### WHAT TO DO:
From the records below, extract only the lines running from the line with "Ga 8.876 3.352 12.819" to the line with "O 5.897 6.704 3.061", both lines included, reproducing them exactly.

### MATERIALS PROVIDED:
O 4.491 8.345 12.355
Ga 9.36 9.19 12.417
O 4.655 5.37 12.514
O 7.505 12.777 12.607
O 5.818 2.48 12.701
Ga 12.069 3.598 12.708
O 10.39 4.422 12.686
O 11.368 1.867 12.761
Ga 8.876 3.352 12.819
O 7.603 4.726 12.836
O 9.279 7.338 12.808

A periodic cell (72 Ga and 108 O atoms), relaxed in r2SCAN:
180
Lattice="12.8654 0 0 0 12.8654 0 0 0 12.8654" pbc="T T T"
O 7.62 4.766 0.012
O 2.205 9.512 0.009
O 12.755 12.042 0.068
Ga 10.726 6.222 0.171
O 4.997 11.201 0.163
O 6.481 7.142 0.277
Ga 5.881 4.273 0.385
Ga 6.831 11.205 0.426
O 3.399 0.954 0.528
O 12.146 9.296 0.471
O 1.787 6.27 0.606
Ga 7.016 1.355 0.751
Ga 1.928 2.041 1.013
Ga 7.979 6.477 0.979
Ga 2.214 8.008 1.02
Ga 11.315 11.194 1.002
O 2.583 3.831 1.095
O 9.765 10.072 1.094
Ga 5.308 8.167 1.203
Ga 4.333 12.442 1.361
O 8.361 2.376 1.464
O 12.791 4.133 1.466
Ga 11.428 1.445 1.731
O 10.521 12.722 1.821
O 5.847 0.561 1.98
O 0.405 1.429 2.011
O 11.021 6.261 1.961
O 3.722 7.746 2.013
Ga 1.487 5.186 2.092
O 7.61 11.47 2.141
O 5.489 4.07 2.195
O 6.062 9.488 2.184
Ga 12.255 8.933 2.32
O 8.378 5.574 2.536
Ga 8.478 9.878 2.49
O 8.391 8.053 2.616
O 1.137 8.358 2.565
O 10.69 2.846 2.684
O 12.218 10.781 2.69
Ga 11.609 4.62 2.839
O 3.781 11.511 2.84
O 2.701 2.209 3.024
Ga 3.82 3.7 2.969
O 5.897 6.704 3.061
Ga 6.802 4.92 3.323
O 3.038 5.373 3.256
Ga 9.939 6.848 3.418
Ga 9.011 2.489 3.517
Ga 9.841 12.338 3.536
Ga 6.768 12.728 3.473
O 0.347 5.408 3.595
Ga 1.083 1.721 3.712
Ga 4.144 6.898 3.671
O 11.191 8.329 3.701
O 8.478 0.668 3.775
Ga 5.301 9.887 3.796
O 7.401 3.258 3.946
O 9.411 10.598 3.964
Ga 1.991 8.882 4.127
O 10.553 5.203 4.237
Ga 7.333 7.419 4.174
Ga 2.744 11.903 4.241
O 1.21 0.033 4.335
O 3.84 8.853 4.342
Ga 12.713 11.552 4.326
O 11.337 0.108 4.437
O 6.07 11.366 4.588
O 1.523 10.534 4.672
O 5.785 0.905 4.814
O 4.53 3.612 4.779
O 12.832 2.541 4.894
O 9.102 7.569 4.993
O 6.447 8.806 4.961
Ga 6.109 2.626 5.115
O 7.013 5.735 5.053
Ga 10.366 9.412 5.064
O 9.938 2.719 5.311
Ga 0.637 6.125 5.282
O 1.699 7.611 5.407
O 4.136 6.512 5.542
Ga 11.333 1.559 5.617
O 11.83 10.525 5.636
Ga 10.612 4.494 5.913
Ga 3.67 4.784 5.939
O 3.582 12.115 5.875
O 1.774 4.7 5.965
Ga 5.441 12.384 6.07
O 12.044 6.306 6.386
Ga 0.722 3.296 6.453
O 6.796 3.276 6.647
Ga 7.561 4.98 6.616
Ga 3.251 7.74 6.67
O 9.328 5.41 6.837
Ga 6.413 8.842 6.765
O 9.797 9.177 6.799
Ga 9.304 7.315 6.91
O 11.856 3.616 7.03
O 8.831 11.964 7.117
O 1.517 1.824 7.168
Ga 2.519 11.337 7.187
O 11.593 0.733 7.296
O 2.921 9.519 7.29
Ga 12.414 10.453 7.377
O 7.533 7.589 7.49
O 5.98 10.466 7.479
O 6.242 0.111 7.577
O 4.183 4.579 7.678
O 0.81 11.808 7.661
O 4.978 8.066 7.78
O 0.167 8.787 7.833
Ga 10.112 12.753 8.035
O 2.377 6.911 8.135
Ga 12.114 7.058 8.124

### SOLUTION TO THE PROBLEM:
Ga 8.876 3.352 12.819
O 7.603 4.726 12.836
O 9.279 7.338 12.808

A periodic cell (72 Ga and 108 O atoms), relaxed in r2SCAN:
180
Lattice="12.8654 0 0 0 12.8654 0 0 0 12.8654" pbc="T T T"
O 7.62 4.766 0.012
O 2.205 9.512 0.009
O 12.755 12.042 0.068
Ga 10.726 6.222 0.171
O 4.997 11.201 0.163
O 6.481 7.142 0.277
Ga 5.881 4.273 0.385
Ga 6.831 11.205 0.426
O 3.399 0.954 0.528
O 12.146 9.296 0.471
O 1.787 6.27 0.606
Ga 7.016 1.355 0.751
Ga 1.928 2.041 1.013
Ga 7.979 6.477 0.979
Ga 2.214 8.008 1.02
Ga 11.315 11.194 1.002
O 2.583 3.831 1.095
O 9.765 10.072 1.094
Ga 5.308 8.167 1.203
Ga 4.333 12.442 1.361
O 8.361 2.376 1.464
O 12.791 4.133 1.466
Ga 11.428 1.445 1.731
O 10.521 12.722 1.821
O 5.847 0.561 1.98
O 0.405 1.429 2.011
O 11.021 6.261 1.961
O 3.722 7.746 2.013
Ga 1.487 5.186 2.092
O 7.61 11.47 2.141
O 5.489 4.07 2.195
O 6.062 9.488 2.184
Ga 12.255 8.933 2.32
O 8.378 5.574 2.536
Ga 8.478 9.878 2.49
O 8.391 8.053 2.616
O 1.137 8.358 2.565
O 10.69 2.846 2.684
O 12.218 10.781 2.69
Ga 11.609 4.62 2.839
O 3.781 11.511 2.84
O 2.701 2.209 3.024
Ga 3.82 3.7 2.969
O 5.897 6.704 3.061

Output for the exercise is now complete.